- _Assigned task_: Go through the material below and copy each line where the word "calculation" appears.

- _Extracted information_:
---+---

{"formula": "aluminum nitride (AlN)", "sg": "F-43m", "case": "substitutional As on the N site at the (111) intrinsic stacking fault, in the q = 0 charge state", "xc": "r2SCAN (VASP)", "remark": "not checked against measurements", "ΔE_seg (site adjacent to the fault plane, nearest position, negative = segregation favored) [eV]": 0.265, "E_seg at the most stable site near the fault, negative for binding [eV]": -0.057, "change in the fault energy per 1% of sites (of the N sites, estimated for a dilute random solution) [mJ/m²]": 2.3}
{"formula": "bare Ir(111)", "case": "C atom (bonded to 3 H and N; one of 4 alike) of intact adsorbed SiMe2(NMe2)2, coverage 0.98 per nm²", "xc": "r2SCAN ΔSCF on r2SCAN+rVV10 geometries", "remark": "not checked against measurements", "C 1s core-level shift relative to C bonded to 3 H and N in gas-phase SiMe2(NMe2)2 after adding the work function of the adsorbate-free surface [eV]": 0.09, "initial-state part of the C 1s shift (relative to C bonded to 3 H and N in gaseous SiMe2(NMe2)2, after adding the adsorbate-free surface's work function) [eV]": 2.46, "final-state (screening) part of the C 1s shift (relative to C bonded to 3 H and N in gaseous SiMe2(NMe2)2, after adding the adsorbate-free surface's work function) [eV]": -2.37}
{"formula": "MoO2Cl2(ads) → MoOCl2(ads) + O(ads) on Mo(110) at a NH precoverage of 7.1 nm⁻²", "case": "1.12 nm² surface supercell", "xc": "harmonic transition-state theory on r2SCAN+rVV10//rev-vdW-DF2", "remark": "the same calculation in rev-vdW-DF2 missed its lab check on clean surfaces' barriers; the layer rearranges into a higher form than its reference, and a lower one may exist; an adsorbed state may be short-lived; it may split as it lands; the layer has a lower arrangement that the search missed; the search may have missed a lower arrangement of the layer; may be too fast, as any rise to the separated fragments isn't counted", "log₁₀ of the forward rate constant k_f (s⁻¹) at 200 °C": 7.9, "log₁₀ of the forward rate constant k_f (s⁻¹) at 300 °C": 8.7, "log₁₀ of the forward rate constant k_f (s⁻¹) at 400 °C": 9.3}
{"formula": "gaseous HfCp(OH)3", "case": "name: (cyclopentadienyl)trihydroxohafnium", "xc": "ωB97M-V without VV10//ωB97X-D3(BJ)", "remark": "not checked against measurements", "mean static electronic polarizability ⟨α⟩ [Å3]": 15.0}
{"formula": "amorphous InGaZnO4 with 6.9 OH groups/nm²", "case": "surface O atom (bonded to Ga and 2 Zn; accepting an H bond from O; 2.9 Å below the adsorbate-free surface's top heavy atom) beside intact adsorbed SiMe2(NMe2)2, areal coverage of 0.86 per square nanometer", "xc": "r2SCAN on r2SCAN+rVV10 geometries", "remark": "one small patch, and a learned potential made the glass; the surface is metastable, as it has a lower form; a bond of the surface opens", "ground-state Bader charge of O [e]": -1.28, "final-state Bader charge of O, including the core-hole charge [e]": -0.79}
{"formula": "A-type lanthana", "case": "La monovacancy, μ_tot(q = -2) = 1 μB, μ_tot(q = -3) = 0 μB", "xc": "r²SCAN", "remark": "one charge is never the lowest (negative U); such energies were too low in their lab check", "vertical photoluminescence energy for electron capture at charge -2 [eV]": 2.65}
{"formula": "SiO2 model cluster Si(OH)2F-OSiH3 at the second intermediate of its silicon–oxygen bond cleavage by HF in aqueous medium", "case": "3 further explicit waters, etchant at 1 mol/L, associative path; at this point: adduct", "xc": "ωB97M-V/SMD//B3LYP-D4", "Wiberg bond index of the Si–O bond to the leaving group": 0.40, "q_IAO(central Si) [e]": 1.98, "q_IAO(leaving O) [e]": -0.86}
{"formula": "NbSi2", "sg": "P6222", "case": "jump of one host Si atom into a neighboring Si vacancy, 2.56 Å jump with fractional vector 0.32, 0.16, 0.33", "xc": "LAK + a wind-force scattering model", "remark": "the same calculation in r2SCAN missed its lab check; its sign is often wrong in transition metals", "electron-wind coefficient K = Z*_wind ρ for current along the jump (negative for a push along the electron flow) [micro-ohm cm]": -89}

---+---

- _Expected answer_:
{"formula": "MoO2Cl2(ads) → MoOCl2(ads) + O(ads) on Mo(110) at a NH precoverage of 7.1 nm⁻²", "case": "1.12 nm² surface supercell", "xc": "harmonic transition-state theory on r2SCAN+rVV10//rev-vdW-DF2", "remark": "the same calculation in rev-vdW-DF2 missed its lab check on clean surfaces' barriers; the layer rearranges into a higher form than its reference, and a lower one may exist; an adsorbed state may be short-lived; it may split as it lands; the layer has a lower arrangement that the search missed; the search may have missed a lower arrangement of the layer; may be too fast, as any rise to the separated fragments isn't counted", "log₁₀ of the forward rate constant k_f (s⁻¹) at 200 °C": 7.9, "log₁₀ of the forward rate constant k_f (s⁻¹) at 300 °C": 8.7, "log₁₀ of the forward rate constant k_f (s⁻¹) at 400 °C": 9.3}
{"formula": "NbSi2", "sg": "P6222", "case": "jump of one host Si atom into a neighboring Si vacancy, 2.56 Å jump with fractional vector 0.32, 0.16, 0.33", "xc": "LAK + a wind-force scattering model", "remark": "the same calculation in r2SCAN missed its lab check; its sign is often wrong in transition metals", "electron-wind coefficient K = Z*_wind ρ for current along the jump (negative for a push along the electron flow) [micro-ohm cm]": -89}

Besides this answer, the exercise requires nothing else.